▸ Your task: Using the listing below, report how many lines hold the word "have", and nothing else.
** Available data follows **
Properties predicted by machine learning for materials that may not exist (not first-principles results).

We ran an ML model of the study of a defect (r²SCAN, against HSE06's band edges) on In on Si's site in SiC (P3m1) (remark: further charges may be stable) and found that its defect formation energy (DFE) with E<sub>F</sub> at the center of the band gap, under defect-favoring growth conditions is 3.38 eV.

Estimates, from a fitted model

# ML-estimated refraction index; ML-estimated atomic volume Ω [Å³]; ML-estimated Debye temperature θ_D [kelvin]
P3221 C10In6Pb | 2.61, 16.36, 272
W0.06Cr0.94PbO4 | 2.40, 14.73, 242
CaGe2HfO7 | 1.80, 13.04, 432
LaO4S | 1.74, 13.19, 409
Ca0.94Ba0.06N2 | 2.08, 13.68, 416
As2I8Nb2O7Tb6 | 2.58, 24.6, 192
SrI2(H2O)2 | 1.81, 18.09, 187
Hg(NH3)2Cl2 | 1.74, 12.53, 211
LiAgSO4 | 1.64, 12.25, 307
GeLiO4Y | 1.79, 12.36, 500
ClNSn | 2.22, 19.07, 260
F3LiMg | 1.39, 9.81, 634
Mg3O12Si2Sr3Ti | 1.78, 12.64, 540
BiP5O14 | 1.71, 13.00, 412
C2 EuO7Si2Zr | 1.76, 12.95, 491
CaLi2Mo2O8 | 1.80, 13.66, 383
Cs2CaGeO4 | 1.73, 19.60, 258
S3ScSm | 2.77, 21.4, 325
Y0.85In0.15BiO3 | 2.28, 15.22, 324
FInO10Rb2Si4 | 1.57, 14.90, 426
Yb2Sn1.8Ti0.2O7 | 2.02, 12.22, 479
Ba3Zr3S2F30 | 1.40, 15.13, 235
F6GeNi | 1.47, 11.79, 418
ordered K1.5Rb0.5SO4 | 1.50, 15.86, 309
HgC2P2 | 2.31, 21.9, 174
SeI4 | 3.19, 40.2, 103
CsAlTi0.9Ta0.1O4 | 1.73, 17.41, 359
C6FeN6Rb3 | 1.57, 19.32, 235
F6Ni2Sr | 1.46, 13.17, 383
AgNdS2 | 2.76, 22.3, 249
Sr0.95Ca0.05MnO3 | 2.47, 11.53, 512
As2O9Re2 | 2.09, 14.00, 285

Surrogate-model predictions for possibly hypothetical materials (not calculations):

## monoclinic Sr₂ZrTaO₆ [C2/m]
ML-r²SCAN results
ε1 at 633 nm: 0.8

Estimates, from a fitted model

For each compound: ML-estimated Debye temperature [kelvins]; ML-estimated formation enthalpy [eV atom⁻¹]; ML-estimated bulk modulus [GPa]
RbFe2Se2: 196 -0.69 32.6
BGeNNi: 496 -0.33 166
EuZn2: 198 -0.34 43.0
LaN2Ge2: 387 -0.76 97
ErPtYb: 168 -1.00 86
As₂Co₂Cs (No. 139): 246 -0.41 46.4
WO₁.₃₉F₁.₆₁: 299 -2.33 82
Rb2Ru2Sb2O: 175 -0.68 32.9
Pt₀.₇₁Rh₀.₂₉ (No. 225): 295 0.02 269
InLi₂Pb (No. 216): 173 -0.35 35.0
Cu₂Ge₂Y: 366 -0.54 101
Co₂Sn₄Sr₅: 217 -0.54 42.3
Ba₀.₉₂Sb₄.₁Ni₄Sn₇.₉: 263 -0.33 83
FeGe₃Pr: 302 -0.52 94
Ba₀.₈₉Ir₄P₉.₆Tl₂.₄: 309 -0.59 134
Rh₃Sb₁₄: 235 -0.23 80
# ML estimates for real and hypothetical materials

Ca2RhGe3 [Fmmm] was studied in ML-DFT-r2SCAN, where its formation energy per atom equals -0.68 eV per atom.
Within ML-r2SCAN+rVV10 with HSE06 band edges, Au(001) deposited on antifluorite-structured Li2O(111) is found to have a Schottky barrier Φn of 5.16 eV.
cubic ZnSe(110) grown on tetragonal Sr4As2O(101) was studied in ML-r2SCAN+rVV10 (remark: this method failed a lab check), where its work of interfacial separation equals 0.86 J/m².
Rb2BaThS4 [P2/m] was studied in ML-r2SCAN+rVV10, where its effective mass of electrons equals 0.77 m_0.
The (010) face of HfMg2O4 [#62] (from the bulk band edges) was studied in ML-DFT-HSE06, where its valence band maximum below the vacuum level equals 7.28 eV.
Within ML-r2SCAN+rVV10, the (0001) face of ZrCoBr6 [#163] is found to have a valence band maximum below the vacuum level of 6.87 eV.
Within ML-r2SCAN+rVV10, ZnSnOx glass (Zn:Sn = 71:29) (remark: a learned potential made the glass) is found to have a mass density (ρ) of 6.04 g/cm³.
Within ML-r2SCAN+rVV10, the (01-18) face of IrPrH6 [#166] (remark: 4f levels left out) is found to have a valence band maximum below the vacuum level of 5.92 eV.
** End of Available data **
▸ Answer box: 4